▶ _About this task_
The answer must be an exact transcription of every record.

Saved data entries

- - -

First-principles data

MACE-MPA-0 (machine-learned potential) predicts that ordered Ta₀.₅Nb₀.₅Ru (space group P4/mmm) has a lowest Γ-point phonon frequency excluding acoustic modes (imaginary reported as negative) of 74.58 1/cm.

SevenNet-l3i5 (machine-learned potential) gives ScGa3N4 (space group Pm-3m) (+0.5% biaxial strain in the (110) plane) a lowest Γ-point phonon frequency excluding acoustic modes (imaginary reported as negative) of -84.68 1/cm.

Stillinger-Weber (force field) gives ZnCdSSe (space group P3m1) (ε_biax = +1% in the (0001) plane) a lowest Γ-point phonon frequency excluding acoustic modes (imaginary reported as negative) of 93.31 1/cm.

EAM (force field) gives PtCoPd6 (space group R-3m) a lowest Γ-point phonon frequency excluding acoustic modes (imaginary reported as negative) of 62.58 1/cm.

SevenNet-l3i5 (machine-learned potential) predicts that SiGe3 (space group P-4m2) (+1.2% biaxial strain in the (001) plane) has a lowest Γ-point phonon frequency excluding acoustic modes (imaginary reported as negative) of 102.2 1/cm.

Stillinger-Weber (force field) predicts that ZnCd₅S₃Se₃ (space group P3m1) has a lowest Γ-point phonon frequency excluding acoustic modes (imaginary reported as negative) of 39.37 1/cm.

PET-OMat-S (machine-learned potential) gives NiPd₃Ge₄ (space group Pm) a lowest Γ-point phonon frequency excluding acoustic modes (imaginary reported as negative) of 82.24 1/cm.

PET-OMat-S (machine-learned potential) predicts that RuFe3Pb4 (space group R3) has a lowest Γ-point phonon frequency excluding acoustic modes (imaginary reported as negative) of 45.07 1/cm.

SevenNet-l3i5 (machine-learned potential) gives CdZnIn4O8 (space group F-43m) a lowest Γ-point phonon frequency excluding acoustic modes (imaginary reported as negative) of 76.80 1/cm.

PET-OMAD-S (machine-learned potential) gives CuAu-ordered AlInAs2 (space group P-4m2) a lowest Γ-point phonon frequency excluding acoustic modes (imaginary reported as negative) of 61.19 1/cm.

SevenNet-0 (machine-learned potential) predicts that Mg₂Li₂NP (space group R3m) has a lowest Γ-point phonon frequency excluding acoustic modes (imaginary reported as negative) of 185.5 1/cm.

GFN1-xTB (tight binding) predicts that PbSi₉ (space group I4̄) has a lowest Γ-point phonon frequency excluding acoustic modes (imaginary reported as negative) of 77.53 1/cm.

SevenNet-0 (machine-learned potential) predicts that TiSiO4 (space group C2221) has a lowest Γ-point phonon frequency excluding acoustic modes (imaginary reported as negative) of 25.78 1/cm.

r2SCAN meta-GGA gives Co₂Zr (space group Fd3̄m) a lowest Γ-point phonon frequency excluding acoustic modes (imaginary reported as negative) of 114.2 1/cm.

DFT (PBE) gives a freestanding sheet of Bi₂Se₂Te a lowest Γ-point phonon frequency excluding acoustic modes (imaginary reported as negative) of 38.61 1/cm.

MACE-MPA-0 (machine-learned potential) gives Bi₄AsO₄I (space group C2/m) a lowest Γ-point phonon frequency excluding acoustic modes (imaginary reported as negative) of -50.53 1/cm.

- - -

▶ _Solved problem_
First-principles data

MACE-MPA-0 (machine-learned potential) predicts that ordered Ta₀.₅Nb₀.₅Ru (space group P4/mmm) has a lowest Γ-point phonon frequency excluding acoustic modes (imaginary reported as negative) of 74.58 1/cm.

SevenNet-l3i5 (machine-learned potential) gives ScGa3N4 (space group Pm-3m) (+0.5% biaxial strain in the (110) plane) a lowest Γ-point phonon frequency excluding acoustic modes (imaginary reported as negative) of -84.68 1/cm.

Stillinger-Weber (force field) gives ZnCdSSe (space group P3m1) (ε_biax = +1% in the (0001) plane) a lowest Γ-point phonon frequency excluding acoustic modes (imaginary reported as negative) of 93.31 1/cm.

EAM (force field) gives PtCoPd6 (space group R-3m) a lowest Γ-point phonon frequency excluding acoustic modes (imaginary reported as negative) of 62.58 1/cm.

SevenNet-l3i5 (machine-learned potential) predicts that SiGe3 (space group P-4m2) (+1.2% biaxial strain in the (001) plane) has a lowest Γ-point phonon frequency excluding acoustic modes (imaginary reported as negative) of 102.2 1/cm.

Stillinger-Weber (force field) predicts that ZnCd₅S₃Se₃ (space group P3m1) has a lowest Γ-point phonon frequency excluding acoustic modes (imaginary reported as negative) of 39.37 1/cm.

PET-OMat-S (machine-learned potential) gives NiPd₃Ge₄ (space group Pm) a lowest Γ-point phonon frequency excluding acoustic modes (imaginary reported as negative) of 82.24 1/cm.

PET-OMat-S (machine-learned potential) predicts that RuFe3Pb4 (space group R3) has a lowest Γ-point phonon frequency excluding acoustic modes (imaginary reported as negative) of 45.07 1/cm.

SevenNet-l3i5 (machine-learned potential) gives CdZnIn4O8 (space group F-43m) a lowest Γ-point phonon frequency excluding acoustic modes (imaginary reported as negative) of 76.80 1/cm.

PET-OMAD-S (machine-learned potential) gives CuAu-ordered AlInAs2 (space group P-4m2) a lowest Γ-point phonon frequency excluding acoustic modes (imaginary reported as negative) of 61.19 1/cm.

SevenNet-0 (machine-learned potential) predicts that Mg₂Li₂NP (space group R3m) has a lowest Γ-point phonon frequency excluding acoustic modes (imaginary reported as negative) of 185.5 1/cm.

GFN1-xTB (tight binding) predicts that PbSi₉ (space group I4̄) has a lowest Γ-point phonon frequency excluding acoustic modes (imaginary reported as negative) of 77.53 1/cm.

SevenNet-0 (machine-learned potential) predicts that TiSiO4 (space group C2221) has a lowest Γ-point phonon frequency excluding acoustic modes (imaginary reported as negative) of 25.78 1/cm.

r2SCAN meta-GGA gives Co₂Zr (space group Fd3̄m) a lowest Γ-point phonon frequency excluding acoustic modes (imaginary reported as negative) of 114.2 1/cm.

DFT (PBE) gives a freestanding sheet of Bi₂Se₂Te a lowest Γ-point phonon frequency excluding acoustic modes (imaginary reported as negative) of 38.61 1/cm.

MACE-MPA-0 (machine-learned potential) gives Bi₄AsO₄I (space group C2/m) a lowest Γ-point phonon frequency excluding acoustic modes (imaginary reported as negative) of -50.53 1/cm.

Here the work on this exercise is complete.